**TASK ITEM:**
Reproduce exactly the lines of the material beneath, from the line that contains "F -2.03 4.274 38.581" to the line that contains "Mg -3.53 5.229 44.23", both included, and no other lines.

**THE DATA:**
# # #
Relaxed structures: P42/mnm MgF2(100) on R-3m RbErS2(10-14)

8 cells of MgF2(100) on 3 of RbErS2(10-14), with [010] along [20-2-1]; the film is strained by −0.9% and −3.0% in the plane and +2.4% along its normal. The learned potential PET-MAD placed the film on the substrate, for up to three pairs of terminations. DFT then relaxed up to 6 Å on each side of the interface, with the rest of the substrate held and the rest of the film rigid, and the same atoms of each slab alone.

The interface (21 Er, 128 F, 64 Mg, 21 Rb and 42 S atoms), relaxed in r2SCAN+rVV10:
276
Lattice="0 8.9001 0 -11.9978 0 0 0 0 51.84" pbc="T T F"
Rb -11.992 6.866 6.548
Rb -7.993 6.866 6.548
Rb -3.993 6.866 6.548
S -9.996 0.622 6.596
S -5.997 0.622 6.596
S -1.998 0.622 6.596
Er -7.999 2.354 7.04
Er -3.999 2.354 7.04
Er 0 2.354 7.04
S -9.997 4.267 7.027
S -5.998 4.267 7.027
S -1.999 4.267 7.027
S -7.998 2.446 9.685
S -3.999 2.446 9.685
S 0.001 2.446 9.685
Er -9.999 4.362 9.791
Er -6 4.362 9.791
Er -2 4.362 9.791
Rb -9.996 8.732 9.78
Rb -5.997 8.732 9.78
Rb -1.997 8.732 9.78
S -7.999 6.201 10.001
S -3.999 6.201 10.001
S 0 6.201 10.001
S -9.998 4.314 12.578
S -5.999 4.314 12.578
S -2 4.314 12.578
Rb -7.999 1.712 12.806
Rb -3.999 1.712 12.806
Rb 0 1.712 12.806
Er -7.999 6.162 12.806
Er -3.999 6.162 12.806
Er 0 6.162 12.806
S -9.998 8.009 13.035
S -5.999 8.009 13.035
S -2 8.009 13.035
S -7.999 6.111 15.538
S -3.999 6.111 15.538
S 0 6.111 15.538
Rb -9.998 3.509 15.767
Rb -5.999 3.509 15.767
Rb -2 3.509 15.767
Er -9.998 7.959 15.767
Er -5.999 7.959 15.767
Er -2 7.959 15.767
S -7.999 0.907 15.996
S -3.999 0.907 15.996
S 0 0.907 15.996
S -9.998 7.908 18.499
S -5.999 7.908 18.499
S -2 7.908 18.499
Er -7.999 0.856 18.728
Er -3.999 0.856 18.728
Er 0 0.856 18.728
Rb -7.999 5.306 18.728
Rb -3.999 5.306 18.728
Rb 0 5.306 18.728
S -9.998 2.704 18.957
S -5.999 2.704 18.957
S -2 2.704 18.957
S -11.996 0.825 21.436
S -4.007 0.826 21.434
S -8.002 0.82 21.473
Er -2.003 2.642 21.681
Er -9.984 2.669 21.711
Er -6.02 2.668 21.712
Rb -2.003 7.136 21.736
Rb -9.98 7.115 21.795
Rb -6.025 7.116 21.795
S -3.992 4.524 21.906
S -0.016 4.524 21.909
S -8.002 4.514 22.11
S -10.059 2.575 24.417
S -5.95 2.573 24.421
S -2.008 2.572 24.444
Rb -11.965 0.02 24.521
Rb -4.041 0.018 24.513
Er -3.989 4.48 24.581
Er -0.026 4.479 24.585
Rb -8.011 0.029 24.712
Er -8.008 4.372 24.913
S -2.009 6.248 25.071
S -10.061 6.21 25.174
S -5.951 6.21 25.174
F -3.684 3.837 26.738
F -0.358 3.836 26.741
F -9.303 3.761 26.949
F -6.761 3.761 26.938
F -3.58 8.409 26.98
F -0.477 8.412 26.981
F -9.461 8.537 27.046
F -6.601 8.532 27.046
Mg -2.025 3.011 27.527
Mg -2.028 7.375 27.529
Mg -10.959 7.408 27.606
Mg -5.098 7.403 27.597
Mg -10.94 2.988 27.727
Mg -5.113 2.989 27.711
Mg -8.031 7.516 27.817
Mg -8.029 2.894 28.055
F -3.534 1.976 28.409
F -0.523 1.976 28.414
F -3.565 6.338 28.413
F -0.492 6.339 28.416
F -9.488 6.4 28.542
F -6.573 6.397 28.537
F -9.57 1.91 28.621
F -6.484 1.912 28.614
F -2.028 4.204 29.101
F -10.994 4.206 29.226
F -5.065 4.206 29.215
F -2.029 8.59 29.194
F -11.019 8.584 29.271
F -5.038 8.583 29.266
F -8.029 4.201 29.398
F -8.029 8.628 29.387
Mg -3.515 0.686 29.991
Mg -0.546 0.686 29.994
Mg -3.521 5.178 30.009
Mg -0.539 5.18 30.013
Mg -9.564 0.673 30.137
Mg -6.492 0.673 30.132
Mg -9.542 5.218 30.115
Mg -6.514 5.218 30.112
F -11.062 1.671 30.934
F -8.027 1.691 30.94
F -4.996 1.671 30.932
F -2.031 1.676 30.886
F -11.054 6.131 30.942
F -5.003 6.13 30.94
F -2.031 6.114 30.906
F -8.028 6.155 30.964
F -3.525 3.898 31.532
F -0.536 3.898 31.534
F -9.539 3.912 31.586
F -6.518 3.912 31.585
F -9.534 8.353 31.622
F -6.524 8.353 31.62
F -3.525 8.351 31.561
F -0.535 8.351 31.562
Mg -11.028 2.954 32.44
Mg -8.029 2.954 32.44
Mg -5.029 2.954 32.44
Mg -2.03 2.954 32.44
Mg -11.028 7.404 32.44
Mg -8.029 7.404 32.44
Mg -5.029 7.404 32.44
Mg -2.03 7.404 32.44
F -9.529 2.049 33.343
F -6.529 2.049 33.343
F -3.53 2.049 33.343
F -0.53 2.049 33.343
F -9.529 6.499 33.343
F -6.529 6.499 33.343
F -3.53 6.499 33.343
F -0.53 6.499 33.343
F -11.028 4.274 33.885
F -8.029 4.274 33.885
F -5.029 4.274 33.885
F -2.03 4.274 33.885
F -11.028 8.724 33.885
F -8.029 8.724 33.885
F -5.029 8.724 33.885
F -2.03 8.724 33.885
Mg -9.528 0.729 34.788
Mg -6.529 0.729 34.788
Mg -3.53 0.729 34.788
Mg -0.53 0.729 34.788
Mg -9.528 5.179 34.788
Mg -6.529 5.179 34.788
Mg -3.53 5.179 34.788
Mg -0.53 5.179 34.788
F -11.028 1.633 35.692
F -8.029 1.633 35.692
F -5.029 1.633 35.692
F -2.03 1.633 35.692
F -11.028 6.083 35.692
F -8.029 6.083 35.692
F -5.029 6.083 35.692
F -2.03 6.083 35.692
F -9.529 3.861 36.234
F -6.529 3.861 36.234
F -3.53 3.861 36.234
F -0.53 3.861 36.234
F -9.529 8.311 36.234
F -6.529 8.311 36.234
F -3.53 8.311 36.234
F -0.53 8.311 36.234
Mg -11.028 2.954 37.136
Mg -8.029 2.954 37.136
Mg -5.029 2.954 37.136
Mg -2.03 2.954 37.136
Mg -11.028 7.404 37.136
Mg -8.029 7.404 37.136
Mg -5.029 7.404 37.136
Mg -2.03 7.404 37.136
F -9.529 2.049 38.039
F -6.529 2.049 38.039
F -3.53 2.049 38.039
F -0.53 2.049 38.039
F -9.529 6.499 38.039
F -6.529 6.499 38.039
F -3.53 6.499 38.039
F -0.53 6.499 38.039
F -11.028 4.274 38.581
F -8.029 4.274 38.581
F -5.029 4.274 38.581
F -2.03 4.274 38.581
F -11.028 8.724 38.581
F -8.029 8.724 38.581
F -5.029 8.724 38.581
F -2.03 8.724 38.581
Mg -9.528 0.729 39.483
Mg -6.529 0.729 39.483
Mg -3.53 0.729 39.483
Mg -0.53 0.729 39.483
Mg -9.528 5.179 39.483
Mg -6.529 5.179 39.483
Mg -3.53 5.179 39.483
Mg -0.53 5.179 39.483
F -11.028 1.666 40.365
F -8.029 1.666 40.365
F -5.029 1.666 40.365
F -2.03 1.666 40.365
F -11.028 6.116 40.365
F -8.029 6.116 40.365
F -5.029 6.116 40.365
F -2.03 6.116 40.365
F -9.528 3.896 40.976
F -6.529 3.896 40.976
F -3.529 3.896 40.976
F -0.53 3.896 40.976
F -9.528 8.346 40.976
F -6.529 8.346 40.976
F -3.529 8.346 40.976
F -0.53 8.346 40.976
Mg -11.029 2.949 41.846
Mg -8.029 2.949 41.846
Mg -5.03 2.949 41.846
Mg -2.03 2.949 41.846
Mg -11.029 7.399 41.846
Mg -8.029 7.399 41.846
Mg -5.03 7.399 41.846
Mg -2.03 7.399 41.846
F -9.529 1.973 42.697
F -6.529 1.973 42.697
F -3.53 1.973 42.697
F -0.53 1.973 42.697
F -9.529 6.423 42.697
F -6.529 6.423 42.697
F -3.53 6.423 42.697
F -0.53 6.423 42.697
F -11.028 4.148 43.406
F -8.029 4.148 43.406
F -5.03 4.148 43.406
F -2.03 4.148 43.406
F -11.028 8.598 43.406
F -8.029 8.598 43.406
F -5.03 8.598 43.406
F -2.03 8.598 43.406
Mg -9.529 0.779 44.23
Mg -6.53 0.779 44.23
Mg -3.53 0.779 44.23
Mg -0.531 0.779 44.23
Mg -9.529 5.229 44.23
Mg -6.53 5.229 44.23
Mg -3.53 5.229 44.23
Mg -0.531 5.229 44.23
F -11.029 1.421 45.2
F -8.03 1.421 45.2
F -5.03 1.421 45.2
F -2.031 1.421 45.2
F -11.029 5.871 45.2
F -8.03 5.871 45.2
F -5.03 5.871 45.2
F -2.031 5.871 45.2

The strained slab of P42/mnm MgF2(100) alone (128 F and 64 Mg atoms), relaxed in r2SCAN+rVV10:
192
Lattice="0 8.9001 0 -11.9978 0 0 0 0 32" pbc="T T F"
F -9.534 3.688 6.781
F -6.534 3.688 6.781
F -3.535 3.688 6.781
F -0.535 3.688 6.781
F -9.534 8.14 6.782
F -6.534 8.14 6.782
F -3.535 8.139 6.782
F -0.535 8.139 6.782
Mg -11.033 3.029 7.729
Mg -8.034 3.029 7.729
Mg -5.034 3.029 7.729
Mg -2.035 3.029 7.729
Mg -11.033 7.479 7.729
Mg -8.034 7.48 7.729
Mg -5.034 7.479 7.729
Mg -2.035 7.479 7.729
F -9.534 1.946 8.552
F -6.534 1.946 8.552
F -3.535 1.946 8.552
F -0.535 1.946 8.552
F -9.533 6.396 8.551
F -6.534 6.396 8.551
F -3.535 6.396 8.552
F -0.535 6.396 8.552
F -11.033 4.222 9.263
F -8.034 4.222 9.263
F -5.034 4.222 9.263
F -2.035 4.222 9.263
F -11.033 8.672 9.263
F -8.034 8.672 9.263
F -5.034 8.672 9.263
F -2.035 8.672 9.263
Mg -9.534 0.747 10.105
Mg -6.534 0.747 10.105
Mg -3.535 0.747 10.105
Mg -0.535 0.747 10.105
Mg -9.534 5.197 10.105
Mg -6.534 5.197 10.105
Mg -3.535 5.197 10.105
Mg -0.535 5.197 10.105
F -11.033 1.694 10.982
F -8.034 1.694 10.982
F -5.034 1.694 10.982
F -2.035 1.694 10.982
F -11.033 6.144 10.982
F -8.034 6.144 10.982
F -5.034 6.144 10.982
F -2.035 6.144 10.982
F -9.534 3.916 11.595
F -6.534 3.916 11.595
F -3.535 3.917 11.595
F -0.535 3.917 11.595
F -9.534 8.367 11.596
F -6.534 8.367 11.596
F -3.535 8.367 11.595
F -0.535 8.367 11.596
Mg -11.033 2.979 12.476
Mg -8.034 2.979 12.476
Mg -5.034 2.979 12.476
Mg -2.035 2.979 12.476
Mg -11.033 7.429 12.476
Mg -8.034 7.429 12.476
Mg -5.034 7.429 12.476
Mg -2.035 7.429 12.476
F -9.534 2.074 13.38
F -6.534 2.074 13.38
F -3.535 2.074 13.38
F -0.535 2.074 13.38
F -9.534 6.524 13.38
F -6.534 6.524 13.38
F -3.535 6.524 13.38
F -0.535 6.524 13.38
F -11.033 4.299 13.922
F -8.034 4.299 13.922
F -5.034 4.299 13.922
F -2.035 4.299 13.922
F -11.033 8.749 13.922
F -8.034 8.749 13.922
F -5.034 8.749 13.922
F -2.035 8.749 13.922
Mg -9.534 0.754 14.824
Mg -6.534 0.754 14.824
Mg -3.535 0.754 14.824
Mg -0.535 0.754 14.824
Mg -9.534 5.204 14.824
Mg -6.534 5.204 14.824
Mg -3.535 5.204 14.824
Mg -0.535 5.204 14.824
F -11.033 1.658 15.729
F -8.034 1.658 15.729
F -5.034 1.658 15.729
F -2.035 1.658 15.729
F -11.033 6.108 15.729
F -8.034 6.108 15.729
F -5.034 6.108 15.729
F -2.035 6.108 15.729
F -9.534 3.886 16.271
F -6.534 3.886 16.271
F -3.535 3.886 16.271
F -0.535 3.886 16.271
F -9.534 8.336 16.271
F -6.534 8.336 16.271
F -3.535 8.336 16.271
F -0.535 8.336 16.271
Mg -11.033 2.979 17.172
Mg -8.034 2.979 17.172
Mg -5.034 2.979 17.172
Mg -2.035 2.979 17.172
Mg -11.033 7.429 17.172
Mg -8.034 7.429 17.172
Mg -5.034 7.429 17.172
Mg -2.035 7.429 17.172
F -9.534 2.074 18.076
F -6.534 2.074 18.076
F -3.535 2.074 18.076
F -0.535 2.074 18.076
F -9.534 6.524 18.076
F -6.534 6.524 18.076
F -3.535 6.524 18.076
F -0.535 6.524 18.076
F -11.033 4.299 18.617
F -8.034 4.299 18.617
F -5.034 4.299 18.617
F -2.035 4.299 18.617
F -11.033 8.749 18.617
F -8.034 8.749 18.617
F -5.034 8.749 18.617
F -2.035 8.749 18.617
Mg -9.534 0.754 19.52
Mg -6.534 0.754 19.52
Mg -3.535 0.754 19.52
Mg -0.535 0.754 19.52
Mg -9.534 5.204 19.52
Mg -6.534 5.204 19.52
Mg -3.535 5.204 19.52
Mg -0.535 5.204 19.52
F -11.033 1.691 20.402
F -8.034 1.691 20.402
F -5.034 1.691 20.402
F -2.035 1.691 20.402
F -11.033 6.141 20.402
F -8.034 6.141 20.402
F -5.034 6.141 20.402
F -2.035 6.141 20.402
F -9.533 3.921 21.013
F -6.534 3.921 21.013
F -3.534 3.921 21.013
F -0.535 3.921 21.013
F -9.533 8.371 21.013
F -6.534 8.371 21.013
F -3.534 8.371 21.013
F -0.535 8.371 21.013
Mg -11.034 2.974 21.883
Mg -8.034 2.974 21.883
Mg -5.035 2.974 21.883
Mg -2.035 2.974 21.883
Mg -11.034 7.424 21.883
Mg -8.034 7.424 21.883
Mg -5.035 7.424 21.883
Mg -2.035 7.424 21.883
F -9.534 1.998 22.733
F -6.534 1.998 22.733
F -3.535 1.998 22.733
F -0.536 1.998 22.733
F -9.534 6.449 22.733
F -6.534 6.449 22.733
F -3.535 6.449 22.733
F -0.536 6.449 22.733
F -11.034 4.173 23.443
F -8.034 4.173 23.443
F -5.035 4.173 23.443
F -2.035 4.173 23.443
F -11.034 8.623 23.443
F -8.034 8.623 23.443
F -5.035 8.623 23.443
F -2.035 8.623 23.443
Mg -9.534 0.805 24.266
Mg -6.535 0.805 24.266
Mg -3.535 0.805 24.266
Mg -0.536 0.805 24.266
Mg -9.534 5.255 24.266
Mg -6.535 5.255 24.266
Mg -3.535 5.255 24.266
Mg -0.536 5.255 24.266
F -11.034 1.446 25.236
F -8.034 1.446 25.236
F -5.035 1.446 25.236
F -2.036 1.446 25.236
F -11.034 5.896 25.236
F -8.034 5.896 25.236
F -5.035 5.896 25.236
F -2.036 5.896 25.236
# # #
**FINISHED TASK:**
F -2.03 4.274 38.581
F -11.028 8.724 38.581
F -8.029 8.724 38.581
F -5.029 8.724 38.581
F -2.03 8.724 38.581
Mg -9.528 0.729 39.483
Mg -6.529 0.729 39.483
Mg -3.53 0.729 39.483
Mg -0.53 0.729 39.483
Mg -9.528 5.179 39.483
Mg -6.529 5.179 39.483
Mg -3.53 5.179 39.483
Mg -0.53 5.179 39.483
F -11.028 1.666 40.365
F -8.029 1.666 40.365
F -5.029 1.666 40.365
F -2.03 1.666 40.365
F -11.028 6.116 40.365
F -8.029 6.116 40.365
F -5.029 6.116 40.365
F -2.03 6.116 40.365
F -9.528 3.896 40.976
F -6.529 3.896 40.976
F -3.529 3.896 40.976
F -0.53 3.896 40.976
F -9.528 8.346 40.976
F -6.529 8.346 40.976
F -3.529 8.346 40.976
F -0.53 8.346 40.976
Mg -11.029 2.949 41.846
Mg -8.029 2.949 41.846
Mg -5.03 2.949 41.846
Mg -2.03 2.949 41.846
Mg -11.029 7.399 41.846
Mg -8.029 7.399 41.846
Mg -5.03 7.399 41.846
Mg -2.03 7.399 41.846
F -9.529 1.973 42.697
F -6.529 1.973 42.697
F -3.53 1.973 42.697
F -0.53 1.973 42.697
F -9.529 6.423 42.697
F -6.529 6.423 42.697
F -3.53 6.423 42.697
F -0.53 6.423 42.697
F -11.028 4.148 43.406
F -8.029 4.148 43.406
F -5.03 4.148 43.406
F -2.03 4.148 43.406
F -11.028 8.598 43.406
F -8.029 8.598 43.406
F -5.03 8.598 43.406
F -2.03 8.598 43.406
Mg -9.529 0.779 44.23
Mg -6.53 0.779 44.23
Mg -3.53 0.779 44.23
Mg -0.531 0.779 44.23
Mg -9.529 5.229 44.23
Mg -6.53 5.229 44.23
Mg -3.53 5.229 44.23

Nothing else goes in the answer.